Your instructions: Select every line below containing the word "expansion".

[Dataset items]
Estimates, from a fitted model

# ML-estimated Debye temperature [K]
MnCu2Si, 340
SrVGa3 (space group I4mm), 310
HfRh2, 300
PrSn2Pd2, 220
Cr0.3Mn0.7S (space group Fm-3m), 330
Ga2Pd, 250
Cs2Co, 79
Os2P, 360
Cr2H8C2S4N8O7, 290
Al0.3Ga0.7Ti3, 440
Nd0.85Os0.04Fe3.96Sb12, 300
CeRh3S5, 350
Hf3Fe7, 380
GaSnTe3, 170
Ba0.38Sr0.62Pb3, 130
Nb0.8Zr0.2 (space group Im-3m), 240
1. Dy3NdLi4O8 in P1: ML-r2SCAN meta-GGA average linear thermal expansion coefficient at 300 K 11.5 10⁻⁶/K
2. Al5In3Mg in Imm2: ML-r2SCAN, quasi-harmonic to first order r2SCAN-calculated average linear thermal expansivity at T = 300 K 20.3 10⁻⁶/K
3. Zn4AlTi3 in R-3m: ML-r2SCAN, quasi-harmonic to first order r2SCAN-calculated average linear thermal expansivity at T = 300 K 12.1 10⁻⁶/K
4. PbRh6Ni3Ca in P-1: ML-r2SCAN, quasi-harmonic to first order r2SCAN-calculated average linear thermal expansivity at T = 300 K 10.9 10⁻⁶/K
5. AgHf5Sb3 in P63/mcm: ML-r2SCAN meta-GGA average linear thermal expansion coefficient at 300 K 9.9 10⁻⁶/K
6. Cu2SiSe2In in Cmc21: ML-r2SCAN, quasi-harmonic to first order r2SCAN-calculated average linear thermal expansivity at T = 300 K 11.2 10⁻⁶/K
7. AlNaGe2Si in P3m1: ML-r2SCAN meta-GGA average linear thermal expansion coefficient at 300 K 14.6 10⁻⁶/K
8. Bi2Zr3Te in Immm: ML-r2SCAN, quasi-harmonic to first order r2SCAN-calculated average linear thermal expansivity at T = 300 K 11.2 10⁻⁶/K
Properties predicted by machine learning for possibly hypothetical materials (not calculations):

Calculations on tetragonal strontium manganese ruthenium phosphide SrMnRuP2 (I-4m2) with ML-r2SCAN yield a heat of formation of -0.94 eV per atom.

NbW3(VO4)6 in P-6 / ML-r2SCAN+U / bandgap calculated with spin–orbit coupling (SOC) 0.4 eV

Output for this exercise:
1. Dy3NdLi4O8 in P1: ML-r2SCAN meta-GGA average linear thermal expansion coefficient at 300 K 11.5 10⁻⁶/K
5. AgHf5Sb3 in P63/mcm: ML-r2SCAN meta-GGA average linear thermal expansion coefficient at 300 K 9.9 10⁻⁶/K
7. AlNaGe2Si in P3m1: ML-r2SCAN meta-GGA average linear thermal expansion coefficient at 300 K 14.6 10⁻⁶/K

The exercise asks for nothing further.